* _PROBLEM TO WORK ON_: Use the entries below and reproduce exactly the lines from the one containing "largely disordered Zn3W" down to the one containing "tetragonal InGaSb2 (100)", both of them included.

*** RECORDS TO USE ***

{"compound": "Ra3Cr2Se6 (radium chromium selenide)", "space_group": "R-3c, rhombohedral", "method": "r²SCAN", "shear elastic modulus [GPa]": 26, "Young's modulus of elasticity [GPa]": 66}
{"compound": "Nb4AlC2 (niobium aluminum carbide)", "space_group": "Cmcm, orthorhombic", "method": "r²SCAN", "shear elastic modulus [GPa]": 114, "Young's modulus of elasticity [GPa]": 291}
{"compound": "VOF2", "space_group": "Cc, monoclinic", "method": "r²SCAN+U", "shear elastic modulus [GPa]": 39, "Young's modulus of elasticity [GPa]": 79}
{"compound": "intermetallic Fe3Co4Ga", "space_group": "P-4m2, tetragonal", "method": "r²SCAN", "shear elastic modulus [GPa]": 87, "Young's modulus of elasticity [GPa]": 225}
{"compound": "intermetallic Ir3Zn", "space_group": "Imm2, orthorhombic", "method": "r²SCAN", "shear elastic modulus [GPa]": 133, "Young's modulus of elasticity [GPa]": 347}
{"compound": "Y5BSe4", "space_group": "I4/m, tetragonal", "method": "r²SCAN", "shear elastic modulus [GPa]": 52, "Young's modulus of elasticity [GPa]": 128}
{"compound": "La3Pd7Ge4 (lanthanum palladium germanide)", "space_group": "C2/m, monoclinic", "method": "r²SCAN", "shear elastic modulus [GPa]": 40, "Young's modulus of elasticity [GPa]": 107}
{"compound": "MnCr2S4 (manganese chromium sulfide)", "space_group": "C2/m, monoclinic", "method": "r²SCAN", "shear elastic modulus [GPa]": 45, "Young's modulus of elasticity [GPa]": 112}
{"compound": "Sr3PuN4 (strontium plutonium nitride)", "space_group": "Fmm2, orthorhombic", "method": "r²SCAN", "shear elastic modulus [GPa]": 45, "Young's modulus of elasticity [GPa]": 114}
{"compound": "SrAg12", "space_group": "I4/mmm", "method": "r²SCAN", "shear elastic modulus [GPa]": 23, "Young's modulus of elasticity [GPa]": 63}
{"compound": "intermetallic K3In4Bi4", "space_group": "Immm, orthorhombic", "method": "r²SCAN+rVV10", "shear elastic modulus [GPa]": 7, "Young's modulus of elasticity [GPa]": 19}
{"compound": "Ag2BeGeSe4", "space_group": "I-4", "method": "r²SCAN", "shear elastic modulus [GPa]": 18, "Young's modulus of elasticity [GPa]": 50}
{"compound": "Sc5Sb2 (scandium antimonide)", "space_group": "Cmcm, orthorhombic", "method": "r²SCAN+rVV10", "shear elastic modulus [GPa]": 45, "Young's modulus of elasticity [GPa]": 113}
{"compound": "Ca2ZnAsN", "space_group": "P21/m, monoclinic", "method": "r²SCAN+rVV10", "shear elastic modulus [GPa]": 43, "Young's modulus of elasticity [GPa]": 106}
{"compound": "Heusler Co2TiGa", "method": "r²SCAN", "shear elastic modulus [GPa]": 110, "Young's modulus of elasticity [GPa]": 274}
{"compound": "CaBiSe2Br", "space_group": "C2/m, monoclinic", "method": "r²SCAN", "shear elastic modulus [GPa]": 14, "Young's modulus of elasticity [GPa]": 37}
{"compound": "InSiSe3", "space_group": "P-31m, trigonal", "method": "r²SCAN+rVV10", "shear elastic modulus [GPa]": 19, "Young's modulus of elasticity [GPa]": 47}
{"compound": "Li2MnTi3O8 (lithium manganese titanium oxide)", "space_group": "P31c, trigonal", "method": "r²SCAN+U", "shear elastic modulus [GPa]": 56, "Young's modulus of elasticity [GPa]": 146}
{"compound": "Bi4O7 (bismuth oxide)", "space_group": "P-1, triclinic", "method": "r²SCAN", "shear elastic modulus [GPa]": 41, "Young's modulus of elasticity [GPa]": 105}
{"compound": "Te3SeO8", "space_group": "P-1, triclinic", "method": "r²SCAN+rVV10", "shear elastic modulus [GPa]": 21, "Young's modulus of elasticity [GPa]": 55}
{"compound": "Ag2CdSiTe3Se", "space_group": "P1, triclinic", "method": "r²SCAN+rVV10", "shear elastic modulus [GPa]": 13, "Young's modulus of elasticity [GPa]": 36}
{"compound": "YTaGe (yttrium tantalum germanide)", "space_group": "P4/nmm, tetragonal", "method": "r²SCAN+rVV10", "shear elastic modulus [GPa]": 63, "Young's modulus of elasticity [GPa]": 160}
{"compound": "intermetallic Mg2MnFe3", "space_group": "P63/mmc, hexagonal", "method": "r²SCAN", "shear elastic modulus [GPa]": 54, "Young's modulus of elasticity [GPa]": 133}
{"compound": "Tl2HgSnS4 (thallium mercury tin sulfide)", "space_group": "I-42m, tetragonal", "method": "r²SCAN+rVV10", "shear elastic modulus [GPa]": 14, "Young's modulus of elasticity [GPa]": 37}
{"compound": "Ti3NbC (titanium niobium carbide)", "space_group": "C2/m, monoclinic", "method": "r²SCAN", "shear elastic modulus [GPa]": 60, "Young's modulus of elasticity [GPa]": 160}
{"compound": "zinc-blende CdS", "space_group": "F-43m, cubic", "experiment": "CdS (hexagonal, P63mc): shear modulus 15 GPa (polycrystal, 293 K), Young's modulus 42 GPa (293 K, polycrystal average from single-crystal data)", "method": "r²SCAN", "shear elastic modulus [GPa]": 17, "Young's modulus of elasticity [GPa]": 47}
{"compound": "CuCd2AlS4 (copper cadmium aluminum sulfide)", "space_group": "I-4, tetragonal", "method": "r²SCAN", "shear elastic modulus [GPa]": 25, "Young's modulus of elasticity [GPa]": 67}
{"compound": "LaSc2S4 (lanthanum scandium sulfide)", "space_group": "Cmcm, orthorhombic", "method": "r²SCAN", "shear elastic modulus [GPa]": 46, "Young's modulus of elasticity [GPa]": 117}
{"compound": "intermetallic Y2AgAl3", "space_group": "Cm, monoclinic", "method": "r²SCAN", "shear elastic modulus [GPa]": 53, "Young's modulus of elasticity [GPa]": 129}
{"compound": "intermetallic YPdIn", "space_group": "P-62m, hexagonal", "method": "r²SCAN", "shear elastic modulus [GPa]": 32, "Young's modulus of elasticity [GPa]": 86}
{"compound": "tetragonal TlInTe2", "space_group": "I4/mcm", "method": "r²SCAN+rVV10", "shear elastic modulus [GPa]": 16, "Young's modulus of elasticity [GPa]": 40}
{"compound": "HfS2I2", "space_group": "C2/m, monoclinic", "method": "r²SCAN+D4", "shear elastic modulus [GPa]": 10, "Young's modulus of elasticity [GPa]": 24}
First-principles data

Crystal & Case & Method & Remark & Result \\
\hline
orthorhombic Ba2PdF6 (100) covered by tetragonal MgSiAs2 (101) & - & r2SCAN+rVV10 & - & interfacial work of separation 1.21 J m-2; shortest interatomic distance across the interface 1.70 Å; interface dipole 0.41 eV \\
Ge/GaAs0.375P0.4375Sb0.1875 on Ge(110) & - & HSE06 + spin-orbit coupling & - & valence band lineup (Ge measured from GaAs0.375P0.4375Sb0.1875) 0.515 eV; calculated bandgap of Ge 0.716 eV; calculated bandgap of GaAs0.375P0.4375Sb0.1875 1.474 eV \\
largely disordered Zn3W on ZrO2, interfacial oxygen 2 nm⁻² & - & r2SCAN & a learned potential made the glass & Φ_m of the separated electrode 4.732 eV; ideal work of separation with unrelaxed surfaces 2.298 J m-2 \\
amorphous Ga0.5Mg0.5O0.91N0.23 on 4H-SiC & - & dielectric-dependent PBE0 & a learned potential made the glass & calculated insulator bandgap E_g 3.802 eV \\
PbZrO3/SrSnO3 heterojunction, pseudomorphic on PrScO3(001) & - & a dielectric-dependent hybrid + spin-orbit coupling & this method failed a lab check: barrier for electrons & conduction band lineup (SrSnO3 measured from PbZrO3) -0.507 eV \\
GaSe on SnSe2 & - & r2SCAN+rVV10 & - & interlayer adhesion energy 12.30 meV Å⁻²; van der Waals gap 3.582 Å; interface dipole -0.047 eV \\
rutile CoF2 (101) covered by monoclinic MoO2 (10-1) & - & r2SCAN+rVV10 & - & shortest interatomic distance across the interface 1.93 Å; interface dipole -0.59 eV \\
tetragonal InGaSb2 (100) [zincblende (110)] covered by cubic RbAu (110) & - & r2SCAN+rVV10 & - & interfacial work of separation 0.62 J m-2; shortest interatomic distance across the interface 2.49 Å; interface dipole -2.27 eV \\
La0.8Hf0.2O1.37N0.15 on a 4H-SiC substrate & - & r2SCAN & a learned potential made the glass & insulator density 6.724 g/cc; optical dielectric constant of the insulator 4.479 \\
monolayer SnS on Mg(0001) & - & r2SCAN+rVV10 & - & work of separation without relaxation 0.539 J m-2; equilibrium interlayer distance d_eq 2.904 Å; WF of the contact 3.879 eV; vacuum-level shift ΔE_vac upon sheet adsorption -0.017 eV \\
trigonal HfSe2 (0001) covered by orthorhombic MoO3 (100) & - & r2SCAN+rVV10 & - & interfacial work of separation 0.18 J m-2; shortest interatomic distance across the interface 3.04 Å; interface dipole 0.77 eV \\
Si0.9Mg0.1O1.9 on a SiGe3 substrate & - & dielectric-dependent PBE0 & a learned potential made the glass; this method failed its lab check & calculated insulator bandgap E_g 8.870 eV \\
Ibam Ba2ZnSb2(010) on F-43m AlSb(110) & - & r2SCAN+rVV10 with HSE06 band edges & - & valence band lineup (Ba2ZnSb2 measured from AlSb) 0.17 eV; conduction band lineup (Ba2ZnSb2 measured from AlSb) -0.77 eV \\
Fm-3m TiC(100) on Fm-3m CaF2(110) & - & r2SCAN+rVV10 & - & shortest interatomic distance across the interface 2.08 Å; interface dipole 1.65 eV \\
Al0.6875Ga0.3125N/GaN on AlN(0001) & - & HSE06 + spin-orbit coupling & this method failed a lab check: barrier for holes & valence band lineup (Al0.6875Ga0.3125N measured from GaN) -0.608 eV \\
crystalline Hf3Mo on ZrO2, interfacial oxygen 7 nm⁻² & - & r2SCAN with HSE06 band edges & a learned potential made the glass; doubtful & Schottky barrier to the valence band 4.307 eV \\
ML ZrSe2/Zn (10-10) interface & - & r2SCAN+rVV10 with HSE06 band edges & this method failed a lab check: a barrier's change between two contacts, against spectra & Schottky barrier to the conduction band 0.264 eV; Schottky barrier to the valence band 0.778 eV \\
Ir (001)/Nb2C (01−11) interface & - & r2SCAN+rVV10 & this method failed its lab check & interfacial work of separation 5.23 J m-2; effective work of adhesion min(W_sep, 2γ_metal) 5.23 J m-2; θ_c 62 ° \\
Cr (110)/VN (110) interface & - & r2SCAN+rVV10 & - & interfacial work of separation 4.19 J m-2; effective work of adhesion min(W_sep, 2γ_metal) 4.19 J m-2; θ_c 70 °; interlayer distance at the interface 1.79 Å \\
hexagonal WSe2 (0001) covered by cubic MgSe (100) & - & r2SCAN+rVV10 & - & interfacial work of separation 0.30 J m-2; shortest interatomic distance across the interface 3.64 Å; interface dipole -0.13 eV \\
Tm contact on AlAs (001) & - & r2SCAN with HSE06 band edges & this method failed a lab check: a barrier's change between two contacts on one III–V crystal; this method failed a lab check: a barrier's change between two nitrides or other such compounds on Si or Ge; 4f levels left out & Schottky barrier to the conduction band 0.43 eV; Schottky barrier to the valence band 1.57 eV \\
TiNi contact on 6H-SiC (000-1) & - & r2SCAN with HSE06 band edges & this method failed its lab check & Schottky barrier to the conduction band 0.73 eV; Schottky barrier to the valence band 2.18 eV \\
perovskite SrBiO3 (011) covered by hexagonal InN (10-10) & - & r2SCAN+rVV10 & - & interfacial work of separation 1.26 J m-2; shortest interatomic distance across the interface 2.14 Å; interface dipole 1.59 eV \\
cubic C (110)/c-BN (110) interface & - & r2SCAN+rVV10 with dielectric-dependent hybrid r2SCAN band edges & this method missed its lab check & conduction band lineup (C measured from BN) 0.88 eV \\
bilayer with MoSTe on top of ZrS2 & - & r2SCAN+rVV10 with HSE06 band edges & unreliable, as it has next to no gap; this method failed a lab check: barrier for holes & valence band lineup (ZrS2 measured from MoSTe) -1.743 eV \\
Nb3Sb on 4H-SiC(000-1) & - & r2SCAN with HSE06 band edges & this method failed its lab check & Schottky barrier to the conduction band 1.72 eV; Schottky barrier to the valence band 1.41 eV \\
Pt3Sn(111) on CoSi(001) (FeSi structure) & - & r2SCAN+rVV10 & this method failed its lab check & interfacial work of separation 3.15 J m-2; effective work of adhesion min(W_sep, 2γ_metal) 3.15 J m-2; θ_c 32 ° \\
CuAl2 contact on Si (100) & - & r2SCAN with HSE06 band edges & this method failed its lab check & Schottky barrier to the conduction band 0.61 eV; Schottky barrier to the valence band 0.51 eV \\
substitutional Si on the Ge site at the NiGe(010)/Ge(001) interface & areal density 1.55 × 10¹⁴ cm⁻² & HSE06 & an idealized interface; the same calculation in r2SCAN failed its lab check & Schottky barrier height for electrons, φ_Bn 0.64 eV; valence-band Schottky barrier 0.11 eV \\
In(101) on LaInO3(100) (orthorhombic perovskite structure) & - & r2SCAN+rVV10 & this method failed a lab check: a work of adhesion's change between two substrates & interfacial work of separation 1.00 J m-2; effective work of adhesion min(W_sep, 2γ_metal) 1.00 J m-2; θ_c 21 ° \\
PdCu on β-Ga2O3(010) & - & r2SCAN with HSE06 band edges & this method failed its lab check & Schottky barrier to the conduction band 1.55 eV; Schottky barrier to the valence band 2.63 eV \\
tetragonal RbAlF4 (100)/trigonal HfS2 (0001) interface & - & r2SCAN+rVV10 with HSE06 band edges & - & valence band lineup (RbAlF4 measured from HfS2) -2.71 eV; conduction band lineup (RbAlF4 measured from HfS2) 5.10 eV \\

***

* _ANSWER SECTION_:
largely disordered Zn3W on ZrO2, interfacial oxygen 2 nm⁻² & - & r2SCAN & a learned potential made the glass & Φ_m of the separated electrode 4.732 eV; ideal work of separation with unrelaxed surfaces 2.298 J m-2 \\
amorphous Ga0.5Mg0.5O0.91N0.23 on 4H-SiC & - & dielectric-dependent PBE0 & a learned potential made the glass & calculated insulator bandgap E_g 3.802 eV \\
PbZrO3/SrSnO3 heterojunction, pseudomorphic on PrScO3(001) & - & a dielectric-dependent hybrid + spin-orbit coupling & this method failed a lab check: barrier for electrons & conduction band lineup (SrSnO3 measured from PbZrO3) -0.507 eV \\
GaSe on SnSe2 & - & r2SCAN+rVV10 & - & interlayer adhesion energy 12.30 meV Å⁻²; van der Waals gap 3.582 Å; interface dipole -0.047 eV \\
rutile CoF2 (101) covered by monoclinic MoO2 (10-1) & - & r2SCAN+rVV10 & - & shortest interatomic distance across the interface 1.93 Å; interface dipole -0.59 eV \\
tetragonal InGaSb2 (100) [zincblende (110)] covered by cubic RbAu (110) & - & r2SCAN+rVV10 & - & interfacial work of separation 0.62 J m-2; shortest interatomic distance across the interface 2.49 Å; interface dipole -2.27 eV \\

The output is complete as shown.